[Action item] Among the entries below, which lines include the string "members"? Show each one.

(Source records)
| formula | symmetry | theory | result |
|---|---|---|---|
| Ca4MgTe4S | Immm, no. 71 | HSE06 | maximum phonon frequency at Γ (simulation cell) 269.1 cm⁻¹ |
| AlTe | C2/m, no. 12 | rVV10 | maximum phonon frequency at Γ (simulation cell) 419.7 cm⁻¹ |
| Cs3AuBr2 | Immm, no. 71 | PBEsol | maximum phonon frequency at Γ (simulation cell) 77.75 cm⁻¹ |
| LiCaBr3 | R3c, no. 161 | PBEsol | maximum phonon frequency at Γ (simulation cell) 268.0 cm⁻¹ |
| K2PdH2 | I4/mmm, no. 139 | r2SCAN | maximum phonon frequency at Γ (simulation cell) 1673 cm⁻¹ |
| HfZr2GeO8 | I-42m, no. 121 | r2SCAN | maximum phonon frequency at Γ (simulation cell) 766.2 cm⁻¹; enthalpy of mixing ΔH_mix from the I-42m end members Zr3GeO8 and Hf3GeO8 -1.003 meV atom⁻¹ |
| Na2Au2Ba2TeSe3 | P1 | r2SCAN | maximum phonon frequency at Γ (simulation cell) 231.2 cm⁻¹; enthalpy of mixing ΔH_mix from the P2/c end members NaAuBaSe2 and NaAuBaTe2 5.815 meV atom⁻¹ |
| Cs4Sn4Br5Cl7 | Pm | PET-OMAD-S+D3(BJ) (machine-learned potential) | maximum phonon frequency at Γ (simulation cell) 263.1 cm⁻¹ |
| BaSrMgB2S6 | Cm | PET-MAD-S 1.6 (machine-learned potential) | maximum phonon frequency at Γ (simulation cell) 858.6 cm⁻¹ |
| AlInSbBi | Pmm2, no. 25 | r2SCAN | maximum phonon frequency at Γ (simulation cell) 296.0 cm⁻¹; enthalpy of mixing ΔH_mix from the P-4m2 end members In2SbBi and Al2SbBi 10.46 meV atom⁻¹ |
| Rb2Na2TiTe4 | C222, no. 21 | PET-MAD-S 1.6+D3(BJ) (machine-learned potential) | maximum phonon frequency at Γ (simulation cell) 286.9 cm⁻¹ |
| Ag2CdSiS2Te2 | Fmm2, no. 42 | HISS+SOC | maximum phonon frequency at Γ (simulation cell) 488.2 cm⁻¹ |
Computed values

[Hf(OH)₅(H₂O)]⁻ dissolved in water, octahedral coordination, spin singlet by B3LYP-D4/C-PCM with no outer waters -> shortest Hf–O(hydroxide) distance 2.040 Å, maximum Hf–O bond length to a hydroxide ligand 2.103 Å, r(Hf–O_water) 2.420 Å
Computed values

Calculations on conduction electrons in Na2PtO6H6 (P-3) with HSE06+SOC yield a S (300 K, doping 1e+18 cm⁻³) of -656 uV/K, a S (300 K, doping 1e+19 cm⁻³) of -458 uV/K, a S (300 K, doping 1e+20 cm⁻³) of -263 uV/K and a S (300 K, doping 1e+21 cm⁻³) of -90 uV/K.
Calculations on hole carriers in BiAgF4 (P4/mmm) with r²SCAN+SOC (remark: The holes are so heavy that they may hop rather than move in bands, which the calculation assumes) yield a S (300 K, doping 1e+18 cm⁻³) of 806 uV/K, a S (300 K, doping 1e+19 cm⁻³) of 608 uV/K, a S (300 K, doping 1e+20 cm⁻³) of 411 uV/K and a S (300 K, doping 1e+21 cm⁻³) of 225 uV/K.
---
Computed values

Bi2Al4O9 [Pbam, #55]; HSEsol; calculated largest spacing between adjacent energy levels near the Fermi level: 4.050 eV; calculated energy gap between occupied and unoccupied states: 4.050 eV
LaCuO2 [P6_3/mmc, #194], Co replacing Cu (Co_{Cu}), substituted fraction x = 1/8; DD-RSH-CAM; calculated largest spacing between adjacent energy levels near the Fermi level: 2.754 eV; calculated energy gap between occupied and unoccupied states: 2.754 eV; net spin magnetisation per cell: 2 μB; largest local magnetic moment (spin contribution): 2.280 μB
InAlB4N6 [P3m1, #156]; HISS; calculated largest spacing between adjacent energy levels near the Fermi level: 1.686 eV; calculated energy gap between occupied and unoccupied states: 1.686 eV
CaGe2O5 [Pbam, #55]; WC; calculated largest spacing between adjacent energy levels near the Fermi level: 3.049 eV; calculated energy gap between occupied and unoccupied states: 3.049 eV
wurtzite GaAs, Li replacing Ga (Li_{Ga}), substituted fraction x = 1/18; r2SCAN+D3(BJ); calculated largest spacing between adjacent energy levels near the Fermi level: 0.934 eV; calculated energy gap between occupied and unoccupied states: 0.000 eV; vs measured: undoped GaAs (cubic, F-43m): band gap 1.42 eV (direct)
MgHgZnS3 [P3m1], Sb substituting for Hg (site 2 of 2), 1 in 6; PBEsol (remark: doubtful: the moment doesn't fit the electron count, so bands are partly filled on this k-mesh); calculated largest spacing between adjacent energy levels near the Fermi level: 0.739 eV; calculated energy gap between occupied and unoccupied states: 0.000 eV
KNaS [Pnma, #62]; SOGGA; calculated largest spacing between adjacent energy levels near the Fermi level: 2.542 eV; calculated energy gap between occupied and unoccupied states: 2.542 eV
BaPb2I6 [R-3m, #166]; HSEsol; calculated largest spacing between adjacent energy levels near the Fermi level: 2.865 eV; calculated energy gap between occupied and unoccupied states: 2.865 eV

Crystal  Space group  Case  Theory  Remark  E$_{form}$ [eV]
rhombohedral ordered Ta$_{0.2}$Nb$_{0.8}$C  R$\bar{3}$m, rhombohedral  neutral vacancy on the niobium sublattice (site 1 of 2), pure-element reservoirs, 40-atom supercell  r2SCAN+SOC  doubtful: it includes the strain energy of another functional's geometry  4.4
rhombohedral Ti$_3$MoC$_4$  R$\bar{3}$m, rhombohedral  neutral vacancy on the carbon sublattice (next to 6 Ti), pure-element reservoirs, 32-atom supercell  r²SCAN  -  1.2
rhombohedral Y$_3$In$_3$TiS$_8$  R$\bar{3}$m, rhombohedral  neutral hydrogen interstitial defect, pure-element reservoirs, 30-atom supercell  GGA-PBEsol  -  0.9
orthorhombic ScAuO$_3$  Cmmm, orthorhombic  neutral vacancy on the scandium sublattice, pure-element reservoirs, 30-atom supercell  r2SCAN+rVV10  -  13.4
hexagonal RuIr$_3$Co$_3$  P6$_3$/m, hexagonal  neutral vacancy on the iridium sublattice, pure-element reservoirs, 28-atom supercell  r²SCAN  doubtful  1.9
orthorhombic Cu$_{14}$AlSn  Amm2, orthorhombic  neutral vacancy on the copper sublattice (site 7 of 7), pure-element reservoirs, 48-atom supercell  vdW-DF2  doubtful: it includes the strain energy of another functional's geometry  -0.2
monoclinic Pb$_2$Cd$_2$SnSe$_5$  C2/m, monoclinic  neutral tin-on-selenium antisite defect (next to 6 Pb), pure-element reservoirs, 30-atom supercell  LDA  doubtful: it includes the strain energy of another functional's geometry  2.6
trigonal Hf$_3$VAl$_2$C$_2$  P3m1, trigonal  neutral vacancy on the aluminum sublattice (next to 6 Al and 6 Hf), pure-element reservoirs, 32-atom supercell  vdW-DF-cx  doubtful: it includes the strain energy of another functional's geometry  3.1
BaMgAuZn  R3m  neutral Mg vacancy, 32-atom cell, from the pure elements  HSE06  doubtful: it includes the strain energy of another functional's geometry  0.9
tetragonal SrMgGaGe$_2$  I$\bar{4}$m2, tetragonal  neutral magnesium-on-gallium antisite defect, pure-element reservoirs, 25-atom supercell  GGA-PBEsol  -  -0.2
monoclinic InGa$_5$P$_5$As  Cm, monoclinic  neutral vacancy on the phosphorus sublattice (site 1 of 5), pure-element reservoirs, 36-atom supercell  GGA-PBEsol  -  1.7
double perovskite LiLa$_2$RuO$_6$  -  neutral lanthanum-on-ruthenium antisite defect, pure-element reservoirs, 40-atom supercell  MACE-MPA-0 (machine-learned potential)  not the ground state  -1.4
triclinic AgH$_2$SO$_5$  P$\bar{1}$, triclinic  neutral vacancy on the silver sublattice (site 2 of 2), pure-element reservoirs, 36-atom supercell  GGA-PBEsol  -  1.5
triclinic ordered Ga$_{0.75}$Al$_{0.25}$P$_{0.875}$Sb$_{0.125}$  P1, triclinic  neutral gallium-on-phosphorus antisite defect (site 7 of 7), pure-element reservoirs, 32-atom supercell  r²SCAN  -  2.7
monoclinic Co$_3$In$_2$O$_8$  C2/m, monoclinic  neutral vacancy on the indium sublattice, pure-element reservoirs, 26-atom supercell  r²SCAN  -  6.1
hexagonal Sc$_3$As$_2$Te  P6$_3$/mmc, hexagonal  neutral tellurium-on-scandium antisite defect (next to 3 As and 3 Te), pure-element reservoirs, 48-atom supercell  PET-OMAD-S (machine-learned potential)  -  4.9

[Problem solution]
| HfZr2GeO8 | I-42m, no. 121 | r2SCAN | maximum phonon frequency at Γ (simulation cell) 766.2 cm⁻¹; enthalpy of mixing ΔH_mix from the I-42m end members Zr3GeO8 and Hf3GeO8 -1.003 meV atom⁻¹ |
| Na2Au2Ba2TeSe3 | P1 | r2SCAN | maximum phonon frequency at Γ (simulation cell) 231.2 cm⁻¹; enthalpy of mixing ΔH_mix from the P2/c end members NaAuBaSe2 and NaAuBaTe2 5.815 meV atom⁻¹ |
| AlInSbBi | Pmm2, no. 25 | r2SCAN | maximum phonon frequency at Γ (simulation cell) 296.0 cm⁻¹; enthalpy of mixing ΔH_mix from the P-4m2 end members In2SbBi and Al2SbBi 10.46 meV atom⁻¹ |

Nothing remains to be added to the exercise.